* Your instructions *
With nothing left out, give the data back exactly.

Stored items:
☆ ☆ ☆ ☆ ☆
## In5Bi2Te3Pt [I4/mcm]
ML-DFT-HSE06 results
estimated band gap: 0.00 eV

## Ti3Sn7O20 [Cmmm], Cr dopant on a Sn site
ML-r2SCAN with HSE06 band edges results
remark: further charges may be stable
transition level above valence band (0/-1): 1.71 eV

## ZnInHfN3 [Cmc21]
ML-DFT-r2SCAN results
mean linear thermal expansion at 300 K: 4.9 ppm/K

## Mg2Sn3O8 [P4332], (311) surface
ML-DFT-r2SCAN results
surface energy: 1.33 J/m²

## cadmium telluride/CdSTe (68.75% Te), strained to MgS0.3125Te0.6875 (001)
ML-HSE06 + spin-orbit coupling results
remark: this method failed a lab check
electron barrier from the first layer into the second: -0.37 eV

## SnBe35(CN2)36 [I-42m]
ML-DFT-HSE06 results
estimated band gap: 4.30 eV

## film of CoGa on β-Ga2O3(-201)
ML-DFT-r2SCAN results
interface energy: 1.14 J/m²

## Sn4Se7 [P2221]
ML-DFT-HSE06 results
electronic permittivity: 9.2

## Cu2H9C10N8 [P4/nnc]
ML-r2SCAN+rVV10 results
hole mass: 8.9 m_e

## NiAl(110) on Sb2O3(100) (valentinite structure)
ML-r2SCAN+rVV10 with HSE06 band edges results
electron barrier: 1.14 eV

## CsAgBiCl6 [C2]
ML-r2SCAN+rVV10 results
mean electron effective mass: 17.8 electron masses

## Al7CdPSe4S6 [P3m1]
ML-r2SCAN+rVV10 results
formation energy: -1.03 eV per atom

## Ba2ZrTa7Mo2 [R-3m]
ML-DFT-r2SCAN results
plasma frequency: 3.25 eV

## P6/mmm YB2(10-10) on R-3m GeSb2Te4(0001)
ML-r2SCAN+rVV10 with HSE06 band edges results
remark: this method failed a lab check
electron barrier: 0.23 eV

## AgH36AuC32Cl2O2 [P21]
ML-r2SCAN+rVV10 results
formation energy: -0.09 eV per atom

## (WO3)0.601(B2O3)0.156(BaO)0.243 glass
ML-r2SCAN+rVV10 results
remark: a learned potential made the glass
density: 5.15 g/cm³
Estimates, from a fitted model

Table. ML-estimated index of refraction.
SrH<sub>4</sub>O<sub>2</sub>Br<sub>2</sub>: 1.71
Ca<sub>0.2914</sub>Pb<sub>0.0186</sub>Sr<sub>0.38</sub>Ba<sub>0.31</sub>F<sub>2</sub>: 1.47
Li<sub>6</sub>P<sub>2</sub>ClO<sub>8</sub>F (#225): 1.53
K<sub>2</sub>Mn<sub>2</sub>Te<sub>3</sub>O<sub>12</sub>: 1.85
P0.16V0.84BO4: 1.91
Na<sub>2</sub>CuRb<sub>4</sub>O<sub>4</sub>: 1.82
Rb<sub>16</sub>Ce<sub>2</sub>SiO<sub>14</sub>: 1.72
MgH<sub>6</sub>Cl<sub>2</sub>N<sub>2</sub>: 1.59
ErAg3Se3: 3.00
Rb0.95Tl0.05F: 1.41
NiGa0.95In0.05Se2: 2.99
Ca<sub>2</sub>Mn<sub>3</sub>Sb<sub>2</sub>S<sub>2</sub> (#139): 3.19
CuPb<sub>5</sub>Se<sub>4</sub>O<sub>12</sub>F<sub>4</sub>: 2.02
O2H8SiF6: 1.31
AgBe4TaO7: 1.94
Ti2Zn2Si6B2O21: 1.74
Na2MnCr3Co2O14: 2.15
Nd2Si4CN6: 2.36
C10H5Tl2B0.03N2.97O4: 1.85
Sr<sub>0.05</sub>Ca<sub>0.95</sub>NiP<sub>2</sub>O<sub>7</sub>: 1.68
Zn0.96Cu0.03Pb0.0095Ba0.0005CO3: 1.80
KIn(SiO<sub>3</sub>)<sub>2</sub>: 1.67
KBa<sub>2</sub>Br<sub>5</sub>: 1.76
Ca12Sb6H10N2O5: 2.68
☆ ☆ ☆ ☆ ☆
* Solution to this task *
## In5Bi2Te3Pt [I4/mcm]
ML-DFT-HSE06 results
estimated band gap: 0.00 eV

## Ti3Sn7O20 [Cmmm], Cr dopant on a Sn site
ML-r2SCAN with HSE06 band edges results
remark: further charges may be stable
transition level above valence band (0/-1): 1.71 eV

## ZnInHfN3 [Cmc21]
ML-DFT-r2SCAN results
mean linear thermal expansion at 300 K: 4.9 ppm/K

## Mg2Sn3O8 [P4332], (311) surface
ML-DFT-r2SCAN results
surface energy: 1.33 J/m²

## cadmium telluride/CdSTe (68.75% Te), strained to MgS0.3125Te0.6875 (001)
ML-HSE06 + spin-orbit coupling results
remark: this method failed a lab check
electron barrier from the first layer into the second: -0.37 eV

## SnBe35(CN2)36 [I-42m]
ML-DFT-HSE06 results
estimated band gap: 4.30 eV

## film of CoGa on β-Ga2O3(-201)
ML-DFT-r2SCAN results
interface energy: 1.14 J/m²

## Sn4Se7 [P2221]
ML-DFT-HSE06 results
electronic permittivity: 9.2

## Cu2H9C10N8 [P4/nnc]
ML-r2SCAN+rVV10 results
hole mass: 8.9 m_e

## NiAl(110) on Sb2O3(100) (valentinite structure)
ML-r2SCAN+rVV10 with HSE06 band edges results
electron barrier: 1.14 eV

## CsAgBiCl6 [C2]
ML-r2SCAN+rVV10 results
mean electron effective mass: 17.8 electron masses

## Al7CdPSe4S6 [P3m1]
ML-r2SCAN+rVV10 results
formation energy: -1.03 eV per atom

## Ba2ZrTa7Mo2 [R-3m]
ML-DFT-r2SCAN results
plasma frequency: 3.25 eV

## P6/mmm YB2(10-10) on R-3m GeSb2Te4(0001)
ML-r2SCAN+rVV10 with HSE06 band edges results
remark: this method failed a lab check
electron barrier: 0.23 eV

## AgH36AuC32Cl2O2 [P21]
ML-r2SCAN+rVV10 results
formation energy: -0.09 eV per atom

## (WO3)0.601(B2O3)0.156(BaO)0.243 glass
ML-r2SCAN+rVV10 results
remark: a learned potential made the glass
density: 5.15 g/cm³
Estimates, from a fitted model

Table. ML-estimated index of refraction.
SrH<sub>4</sub>O<sub>2</sub>Br<sub>2</sub>: 1.71
Ca<sub>0.2914</sub>Pb<sub>0.0186</sub>Sr<sub>0.38</sub>Ba<sub>0.31</sub>F<sub>2</sub>: 1.47
Li<sub>6</sub>P<sub>2</sub>ClO<sub>8</sub>F (#225): 1.53
K<sub>2</sub>Mn<sub>2</sub>Te<sub>3</sub>O<sub>12</sub>: 1.85
P0.16V0.84BO4: 1.91
Na<sub>2</sub>CuRb<sub>4</sub>O<sub>4</sub>: 1.82
Rb<sub>16</sub>Ce<sub>2</sub>SiO<sub>14</sub>: 1.72
MgH<sub>6</sub>Cl<sub>2</sub>N<sub>2</sub>: 1.59
ErAg3Se3: 3.00
Rb0.95Tl0.05F: 1.41
NiGa0.95In0.05Se2: 2.99
Ca<sub>2</sub>Mn<sub>3</sub>Sb<sub>2</sub>S<sub>2</sub> (#139): 3.19
CuPb<sub>5</sub>Se<sub>4</sub>O<sub>12</sub>F<sub>4</sub>: 2.02
O2H8SiF6: 1.31
AgBe4TaO7: 1.94
Ti2Zn2Si6B2O21: 1.74
Na2MnCr3Co2O14: 2.15
Nd2Si4CN6: 2.36
C10H5Tl2B0.03N2.97O4: 1.85
Sr<sub>0.05</sub>Ca<sub>0.95</sub>NiP<sub>2</sub>O<sub>7</sub>: 1.68
Zn0.96Cu0.03Pb0.0095Ba0.0005CO3: 1.80
KIn(SiO<sub>3</sub>)<sub>2</sub>: 1.67
KBa<sub>2</sub>Br<sub>5</sub>: 1.76
Ca12Sb6H10N2O5: 2.68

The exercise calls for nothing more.